## Task statement
All that is wanted is an exact copy of the line containing "Al -0.109 2.78 16.522" and the lines after it, through the end of the records.

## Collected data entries
◆ ◆ ◆ ◆
Al -0.014 7.132 12.305
Al 4.803 7.136 12.318
Al -0.007 1.522 13.596
Al 4.785 1.564 13.583
Al -0.012 4.239 13.631
Al -2.402 8.48 13.591
Al 2.414 8.481 13.563
Al 4.76 4.304 13.694
Al -2.396 5.738 13.659
Al 2.416 5.762 13.661
Al 7.122 2.848 14.943
Al 2.376 2.893 14.998
Al -0.039 7.096 15.009
Al 4.813 7.125 15.04
Cu 5.987 0.715 15.596
Cu 1.195 0.742 15.671
Cu 8.39 0.719 15.706
Cu 3.59 0.774 15.683
Cu 1.194 5.03 15.686
Cu -1.242 4.911 15.773
Cu 5.976 5.025 15.756
Cu 3.591 5.053 15.995
Al -0.109 2.78 16.522
Al -2.367 7.112 16.649
Al 4.709 2.869 16.67
Al 2.443 7.156 16.774
Ta 0.058 8.197 17.808
Ta 7.1 1.462 17.916
Ta 2.298 1.669 17.951
N 0.97 3.257 18.015
Ta 4.836 8.227 18.044
N 5.999 3.068 18.143
Ta -0.377 5.285 18.235
N 1.218 6.586 18.307
Ta 2.389 4.738 18.459
Ta 5.974 5.061 18.566
N 3.778 0.617 19.291
N 8.277 0.763 19.381
Ta -2.344 7.546 19.416
Ta 4.502 2.531 19.477
N 5.2 6.789 19.468
N 1.205 0.815 19.564
N -1.938 5.416 19.561
Ta -0.049 2.459 19.709
Ta 2.342 7.607 19.936
N 0.58 4.556 20.008
N 2.956 5.576 20.196
N 5.386 4.219 20.492
N 5.984 1.4 20.696
N -1.328 3.275 21.127
N 0.65 7.194 21.072
Ta -0.734 5.678 21.216
Ta 4.606 6.023 21.177
Ta 2.081 3.979 21.301
N 3.353 2.363 21.472
N -2.125 7.501 21.479
Ta 4.366 0.437 21.553
Ta 1.68 1.077 21.59
Ta 6.471 3.002 21.634
N 3.36 7.524 21.835
Al -0.355 2.882 22.74
Al 1.691 7.158 22.739
Al 4.11 2.835 23.315
Al -2.778 7.165 23.255
Cu 0.669 5.027 23.504
Cu 3.051 5.043 23.62
Cu 5.48 5.045 23.564
Al 4.165 7.308 23.649
Cu -1.705 4.998 23.748
Cu 7.866 1.042 23.763
Cu 0.657 0.829 23.925
Cu 5.504 0.833 23.877
Cu 3.081 0.744 24.159
Al 1.732 2.97 24.376
Al 6.614 3.006 24.522
Al -0.374 7.106 24.453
◆ ◆ ◆ ◆
## Response
Al -0.109 2.78 16.522
Al -2.367 7.112 16.649
Al 4.709 2.869 16.67
Al 2.443 7.156 16.774
Ta 0.058 8.197 17.808
Ta 7.1 1.462 17.916
Ta 2.298 1.669 17.951
N 0.97 3.257 18.015
Ta 4.836 8.227 18.044
N 5.999 3.068 18.143
Ta -0.377 5.285 18.235
N 1.218 6.586 18.307
Ta 2.389 4.738 18.459
Ta 5.974 5.061 18.566
N 3.778 0.617 19.291
N 8.277 0.763 19.381
Ta -2.344 7.546 19.416
Ta 4.502 2.531 19.477
N 5.2 6.789 19.468
N 1.205 0.815 19.564
N -1.938 5.416 19.561
Ta -0.049 2.459 19.709
Ta 2.342 7.607 19.936
N 0.58 4.556 20.008
N 2.956 5.576 20.196
N 5.386 4.219 20.492
N 5.984 1.4 20.696
N -1.328 3.275 21.127
N 0.65 7.194 21.072
Ta -0.734 5.678 21.216
Ta 4.606 6.023 21.177
Ta 2.081 3.979 21.301
N 3.353 2.363 21.472
N -2.125 7.501 21.479
Ta 4.366 0.437 21.553
Ta 1.68 1.077 21.59
Ta 6.471 3.002 21.634
N 3.36 7.524 21.835
Al -0.355 2.882 22.74
Al 1.691 7.158 22.739
Al 4.11 2.835 23.315
Al -2.778 7.165 23.255
Cu 0.669 5.027 23.504
Cu 3.051 5.043 23.62
Cu 5.48 5.045 23.564
Al 4.165 7.308 23.649
Cu -1.705 4.998 23.748
Cu 7.866 1.042 23.763
Cu 0.657 0.829 23.925
Cu 5.504 0.833 23.877
Cu 3.081 0.744 24.159
Al 1.732 2.97 24.376
Al 6.614 3.006 24.522
Al -0.374 7.106 24.453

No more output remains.